EXERCISE DETAILS = The answer should be an exact repeat of the stretch of material below from the line containing "ML-r²SCAN predicts that LaPt5" through the line containing "ML-r²SCAN gives Sc2Sb".
··········
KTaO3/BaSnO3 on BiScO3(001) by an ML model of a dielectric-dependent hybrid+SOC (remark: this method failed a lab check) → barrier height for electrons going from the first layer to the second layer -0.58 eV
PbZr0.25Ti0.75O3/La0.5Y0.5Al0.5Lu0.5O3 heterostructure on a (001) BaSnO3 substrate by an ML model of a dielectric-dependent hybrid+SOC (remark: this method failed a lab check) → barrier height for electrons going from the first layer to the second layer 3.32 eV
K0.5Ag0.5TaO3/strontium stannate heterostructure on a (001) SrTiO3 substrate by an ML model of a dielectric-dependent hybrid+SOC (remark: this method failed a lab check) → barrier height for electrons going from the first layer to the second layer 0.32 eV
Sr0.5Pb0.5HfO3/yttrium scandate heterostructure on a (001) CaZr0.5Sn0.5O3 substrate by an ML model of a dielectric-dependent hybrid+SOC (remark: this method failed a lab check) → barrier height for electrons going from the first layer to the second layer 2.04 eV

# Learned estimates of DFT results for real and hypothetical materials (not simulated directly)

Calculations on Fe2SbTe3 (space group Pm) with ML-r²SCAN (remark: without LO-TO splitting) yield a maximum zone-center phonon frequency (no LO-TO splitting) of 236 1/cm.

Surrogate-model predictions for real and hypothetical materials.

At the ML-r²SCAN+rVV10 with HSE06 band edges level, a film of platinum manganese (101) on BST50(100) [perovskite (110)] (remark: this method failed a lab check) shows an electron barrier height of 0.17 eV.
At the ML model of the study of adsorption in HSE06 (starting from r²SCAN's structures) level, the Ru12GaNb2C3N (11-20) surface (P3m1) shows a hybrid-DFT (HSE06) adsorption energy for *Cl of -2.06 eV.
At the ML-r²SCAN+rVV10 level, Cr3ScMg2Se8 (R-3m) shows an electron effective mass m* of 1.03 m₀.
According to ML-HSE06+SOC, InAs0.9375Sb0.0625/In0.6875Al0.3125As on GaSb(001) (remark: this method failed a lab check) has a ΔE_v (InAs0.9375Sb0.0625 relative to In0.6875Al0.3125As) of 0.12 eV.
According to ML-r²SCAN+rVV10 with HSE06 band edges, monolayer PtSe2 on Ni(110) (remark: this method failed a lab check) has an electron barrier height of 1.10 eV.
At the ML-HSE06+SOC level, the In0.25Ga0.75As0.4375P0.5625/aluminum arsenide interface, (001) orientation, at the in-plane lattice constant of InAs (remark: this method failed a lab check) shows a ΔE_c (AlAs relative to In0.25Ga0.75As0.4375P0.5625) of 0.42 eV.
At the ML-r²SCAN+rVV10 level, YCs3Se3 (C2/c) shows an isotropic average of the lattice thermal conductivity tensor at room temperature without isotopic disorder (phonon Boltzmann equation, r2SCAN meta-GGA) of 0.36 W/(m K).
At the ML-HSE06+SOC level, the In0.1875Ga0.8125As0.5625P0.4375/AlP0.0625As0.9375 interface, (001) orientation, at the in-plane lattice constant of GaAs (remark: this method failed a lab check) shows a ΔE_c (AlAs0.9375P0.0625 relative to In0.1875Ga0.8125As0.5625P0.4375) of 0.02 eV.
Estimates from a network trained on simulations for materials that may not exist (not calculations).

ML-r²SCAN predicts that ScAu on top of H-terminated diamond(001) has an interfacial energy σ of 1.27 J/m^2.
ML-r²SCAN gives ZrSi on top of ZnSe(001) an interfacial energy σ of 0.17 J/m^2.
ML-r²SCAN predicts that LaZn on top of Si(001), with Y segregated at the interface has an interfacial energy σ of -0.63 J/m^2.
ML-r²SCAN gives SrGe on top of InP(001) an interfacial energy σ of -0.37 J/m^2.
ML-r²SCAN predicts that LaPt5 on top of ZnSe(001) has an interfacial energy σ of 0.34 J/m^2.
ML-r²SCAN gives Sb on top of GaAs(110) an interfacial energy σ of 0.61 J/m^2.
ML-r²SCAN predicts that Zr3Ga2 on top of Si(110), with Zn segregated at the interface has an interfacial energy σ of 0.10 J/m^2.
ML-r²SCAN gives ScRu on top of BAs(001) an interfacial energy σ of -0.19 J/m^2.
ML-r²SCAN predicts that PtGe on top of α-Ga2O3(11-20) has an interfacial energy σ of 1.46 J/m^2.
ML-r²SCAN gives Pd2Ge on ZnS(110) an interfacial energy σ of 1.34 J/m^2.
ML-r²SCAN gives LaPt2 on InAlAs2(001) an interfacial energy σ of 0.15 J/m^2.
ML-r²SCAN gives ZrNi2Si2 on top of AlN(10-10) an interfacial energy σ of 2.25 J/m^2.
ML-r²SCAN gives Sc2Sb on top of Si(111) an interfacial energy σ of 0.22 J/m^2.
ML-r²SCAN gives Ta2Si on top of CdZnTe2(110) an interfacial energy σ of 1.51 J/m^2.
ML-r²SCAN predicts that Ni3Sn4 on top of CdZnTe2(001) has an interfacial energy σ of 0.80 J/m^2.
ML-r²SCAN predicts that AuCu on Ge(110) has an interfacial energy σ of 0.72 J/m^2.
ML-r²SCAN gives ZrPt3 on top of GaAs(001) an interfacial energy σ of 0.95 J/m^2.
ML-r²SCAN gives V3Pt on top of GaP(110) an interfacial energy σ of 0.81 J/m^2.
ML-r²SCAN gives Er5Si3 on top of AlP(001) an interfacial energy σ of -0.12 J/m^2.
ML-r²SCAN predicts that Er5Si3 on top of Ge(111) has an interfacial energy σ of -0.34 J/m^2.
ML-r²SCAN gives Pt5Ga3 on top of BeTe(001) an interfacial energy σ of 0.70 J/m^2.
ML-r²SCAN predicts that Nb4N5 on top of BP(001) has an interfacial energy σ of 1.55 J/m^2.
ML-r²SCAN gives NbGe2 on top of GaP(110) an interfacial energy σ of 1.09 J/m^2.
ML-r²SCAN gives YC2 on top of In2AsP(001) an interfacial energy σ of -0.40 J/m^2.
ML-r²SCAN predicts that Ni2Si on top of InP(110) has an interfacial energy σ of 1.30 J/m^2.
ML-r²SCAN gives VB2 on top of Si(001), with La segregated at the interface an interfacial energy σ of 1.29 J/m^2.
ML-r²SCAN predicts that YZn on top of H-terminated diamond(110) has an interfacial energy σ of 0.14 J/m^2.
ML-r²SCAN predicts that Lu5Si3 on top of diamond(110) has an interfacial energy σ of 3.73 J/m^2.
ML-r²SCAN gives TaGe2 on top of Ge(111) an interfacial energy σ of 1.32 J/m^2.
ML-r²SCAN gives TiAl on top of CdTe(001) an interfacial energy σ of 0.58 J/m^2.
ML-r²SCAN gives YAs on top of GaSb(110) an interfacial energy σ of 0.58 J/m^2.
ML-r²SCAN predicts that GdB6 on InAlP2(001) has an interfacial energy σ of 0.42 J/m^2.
··········
OUTPUT OF THE EXERCISE =
ML-r²SCAN predicts that LaPt5 on top of ZnSe(001) has an interfacial energy σ of 0.34 J/m^2.
ML-r²SCAN gives Sb on top of GaAs(110) an interfacial energy σ of 0.61 J/m^2.
ML-r²SCAN predicts that Zr3Ga2 on top of Si(110), with Zn segregated at the interface has an interfacial energy σ of 0.10 J/m^2.
ML-r²SCAN gives ScRu on top of BAs(001) an interfacial energy σ of -0.19 J/m^2.
ML-r²SCAN predicts that PtGe on top of α-Ga2O3(11-20) has an interfacial energy σ of 1.46 J/m^2.
ML-r²SCAN gives Pd2Ge on ZnS(110) an interfacial energy σ of 1.34 J/m^2.
ML-r²SCAN gives LaPt2 on InAlAs2(001) an interfacial energy σ of 0.15 J/m^2.
ML-r²SCAN gives ZrNi2Si2 on top of AlN(10-10) an interfacial energy σ of 2.25 J/m^2.
ML-r²SCAN gives Sc2Sb on top of Si(111) an interfacial energy σ of 0.22 J/m^2.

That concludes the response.